**About this exercise**
What is needed is an exact copy of the lines from the one containing "According to MACE-MPA-0" through the last line of the entries below, both included.

**Source information**
Computed values

According to WC, the (110) surface of Mn2CoNi (P4/mmm) (8.1 Å film) (remark: doubtful: it includes the strain energy of another functional's geometry) has a surface formation energy of 2.4 J m⁻².

According to SevenNet-0+D3(BJ) (machine-learned potential), the rhombohedral aluminum carbide(10-11) surface (14.4 Å film) has a surface formation energy of 1.9 J m⁻².

At the PBE level, the ordered ZnS0.5Se0.5(11-20) surface (P3m1) (3.9 Å film) shows a surface formation energy of 0.2 J m⁻².

At the PET-OMAD-S (machine-learned potential) level, the Cu4NbTi(110) surface (Amm2) (5.7 Å film) shows a surface formation energy of 2.1 J m⁻².

At the MACE-MPA-0 (machine-learned potential) level, the tetragonal Ba122(101) surface (7.5 Å film) shows a surface formation energy of 0.9 J m⁻².

According to LDA, the alpha-cristobalite germanium dioxide(001) surface (5.5 Å film) has a surface formation energy of 1.8 J m⁻².

At the PET-MAD-S 1.6 (machine-learned potential) level, the Ge2SSnTe2(010) surface (Cm) (6.3 Å film) shows a surface formation energy of 0.4 J m⁻².

According to PBEsol, the AgAu4(10-11) surface (R-3m) (5.0 Å film) has a surface formation energy of 1.1 J m⁻².

According to MACE-MPA-0 (machine-learned potential), the (11-20) surface of Al2NP (R3m) (3.5 Å film) has a surface formation energy of 0.6 J m⁻².

According to PBEsol, the Al7Mg(11-20) surface (R-3m) (5.8 Å film) has a surface formation energy of 1.0 J m⁻².

At the PBEsol level, the (10-10) surface of CoNi2Si6 (P-3m1) (6.6 Å film) shows a surface formation energy of 1.9 J m⁻².

According to LDA, the (001) surface of CdO (Fm-3m) (4.7 Å film) (remark: doubtful: it includes the strain energy of another functional's geometry) has a surface formation energy of 0.9 J m⁻². As measured, CdO (Fm-3m) has a mean surface energy of 0.5 J/m² (rough surface enthalpy from heat of dissolution of powder, heat of solution calorimetry).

**Expected answer**
According to MACE-MPA-0 (machine-learned potential), the (11-20) surface of Al2NP (R3m) (3.5 Å film) has a surface formation energy of 0.6 J m⁻².

According to PBEsol, the Al7Mg(11-20) surface (R-3m) (5.8 Å film) has a surface formation energy of 1.0 J m⁻².

At the PBEsol level, the (10-10) surface of CoNi2Si6 (P-3m1) (6.6 Å film) shows a surface formation energy of 1.9 J m⁻².

According to LDA, the (001) surface of CdO (Fm-3m) (4.7 Å film) (remark: doubtful: it includes the strain energy of another functional's geometry) has a surface formation energy of 0.9 J m⁻². As measured, CdO (Fm-3m) has a mean surface energy of 0.5 J/m² (rough surface enthalpy from heat of dissolution of powder, heat of solution calorimetry).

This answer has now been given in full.